• [INSTRUCTIONS FOR THE TASK]
Write out, word for word, the part of the listing below that opens with the line containing "Ta4N5(001)/Ca4Bi2O(001) & ML-r²SCAN+rVV10" and closes with the line containing "V(110)/Cr5B3(001) & ML-r²SCAN+rVV10", keeping both of those lines and adding no others.

^^^^

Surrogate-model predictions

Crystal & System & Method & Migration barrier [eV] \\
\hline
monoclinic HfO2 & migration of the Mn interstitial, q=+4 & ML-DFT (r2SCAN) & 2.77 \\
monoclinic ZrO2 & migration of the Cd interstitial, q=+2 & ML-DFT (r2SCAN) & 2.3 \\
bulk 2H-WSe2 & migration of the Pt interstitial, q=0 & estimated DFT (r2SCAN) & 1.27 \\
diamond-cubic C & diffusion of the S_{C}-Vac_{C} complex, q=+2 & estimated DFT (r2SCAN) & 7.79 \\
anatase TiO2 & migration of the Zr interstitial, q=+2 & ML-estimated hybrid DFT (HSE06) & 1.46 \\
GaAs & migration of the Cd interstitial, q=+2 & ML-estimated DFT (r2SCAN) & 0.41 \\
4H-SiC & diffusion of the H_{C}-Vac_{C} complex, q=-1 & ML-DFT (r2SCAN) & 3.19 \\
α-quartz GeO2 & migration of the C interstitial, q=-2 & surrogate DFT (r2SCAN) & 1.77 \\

^^^^

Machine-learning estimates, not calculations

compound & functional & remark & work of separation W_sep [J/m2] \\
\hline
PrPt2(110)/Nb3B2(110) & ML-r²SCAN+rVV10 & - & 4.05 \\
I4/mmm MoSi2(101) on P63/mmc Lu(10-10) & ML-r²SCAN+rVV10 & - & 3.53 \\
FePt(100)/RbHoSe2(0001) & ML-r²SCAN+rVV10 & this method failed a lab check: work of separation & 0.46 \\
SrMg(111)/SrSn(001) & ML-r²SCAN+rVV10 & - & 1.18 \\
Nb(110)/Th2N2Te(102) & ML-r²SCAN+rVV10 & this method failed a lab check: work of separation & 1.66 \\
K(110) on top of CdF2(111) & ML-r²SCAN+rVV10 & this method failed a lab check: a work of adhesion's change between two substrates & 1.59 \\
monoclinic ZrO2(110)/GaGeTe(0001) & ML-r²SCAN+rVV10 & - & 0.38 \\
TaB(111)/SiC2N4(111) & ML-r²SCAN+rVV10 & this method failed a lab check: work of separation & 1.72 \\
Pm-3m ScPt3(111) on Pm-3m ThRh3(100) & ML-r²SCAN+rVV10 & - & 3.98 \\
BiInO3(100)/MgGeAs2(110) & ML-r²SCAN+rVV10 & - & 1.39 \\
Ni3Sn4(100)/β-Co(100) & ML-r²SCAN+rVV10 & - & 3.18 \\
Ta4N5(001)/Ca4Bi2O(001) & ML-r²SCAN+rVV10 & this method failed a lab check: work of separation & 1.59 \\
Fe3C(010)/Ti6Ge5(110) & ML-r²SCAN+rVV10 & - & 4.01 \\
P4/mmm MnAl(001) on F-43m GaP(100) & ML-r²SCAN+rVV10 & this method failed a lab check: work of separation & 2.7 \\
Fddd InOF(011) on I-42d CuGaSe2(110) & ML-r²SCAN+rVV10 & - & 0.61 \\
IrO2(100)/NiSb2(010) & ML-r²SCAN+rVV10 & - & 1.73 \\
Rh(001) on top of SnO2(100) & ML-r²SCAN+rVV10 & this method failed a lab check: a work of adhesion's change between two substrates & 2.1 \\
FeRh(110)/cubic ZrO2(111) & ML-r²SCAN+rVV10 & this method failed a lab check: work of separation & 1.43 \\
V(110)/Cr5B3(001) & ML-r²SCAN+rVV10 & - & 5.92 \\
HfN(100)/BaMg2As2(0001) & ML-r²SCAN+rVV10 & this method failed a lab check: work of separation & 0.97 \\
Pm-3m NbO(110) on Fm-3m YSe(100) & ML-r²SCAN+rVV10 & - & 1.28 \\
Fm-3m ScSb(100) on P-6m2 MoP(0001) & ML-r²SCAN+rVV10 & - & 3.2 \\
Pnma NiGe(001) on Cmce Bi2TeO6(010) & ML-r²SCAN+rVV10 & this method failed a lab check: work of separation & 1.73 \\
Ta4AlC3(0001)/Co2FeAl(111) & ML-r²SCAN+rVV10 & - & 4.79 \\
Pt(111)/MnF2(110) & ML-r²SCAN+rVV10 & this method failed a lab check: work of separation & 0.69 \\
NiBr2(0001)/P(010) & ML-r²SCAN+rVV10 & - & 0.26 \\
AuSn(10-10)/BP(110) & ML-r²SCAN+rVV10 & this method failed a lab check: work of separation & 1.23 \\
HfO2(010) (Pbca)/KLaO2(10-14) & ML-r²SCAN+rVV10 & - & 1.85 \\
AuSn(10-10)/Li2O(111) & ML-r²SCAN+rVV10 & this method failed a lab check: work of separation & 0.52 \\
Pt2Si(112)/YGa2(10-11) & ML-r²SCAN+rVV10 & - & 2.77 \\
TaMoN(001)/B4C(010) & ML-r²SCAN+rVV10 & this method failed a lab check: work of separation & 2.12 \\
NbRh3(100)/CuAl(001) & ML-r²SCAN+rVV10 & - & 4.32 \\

^^^^

• [RESULT OF THIS EXERCISE]
Ta4N5(001)/Ca4Bi2O(001) & ML-r²SCAN+rVV10 & this method failed a lab check: work of separation & 1.59 \\
Fe3C(010)/Ti6Ge5(110) & ML-r²SCAN+rVV10 & - & 4.01 \\
P4/mmm MnAl(001) on F-43m GaP(100) & ML-r²SCAN+rVV10 & this method failed a lab check: work of separation & 2.7 \\
Fddd InOF(011) on I-42d CuGaSe2(110) & ML-r²SCAN+rVV10 & - & 0.61 \\
IrO2(100)/NiSb2(010) & ML-r²SCAN+rVV10 & - & 1.73 \\
Rh(001) on top of SnO2(100) & ML-r²SCAN+rVV10 & this method failed a lab check: a work of adhesion's change between two substrates & 2.1 \\
FeRh(110)/cubic ZrO2(111) & ML-r²SCAN+rVV10 & this method failed a lab check: work of separation & 1.43 \\
V(110)/Cr5B3(001) & ML-r²SCAN+rVV10 & - & 5.92 \\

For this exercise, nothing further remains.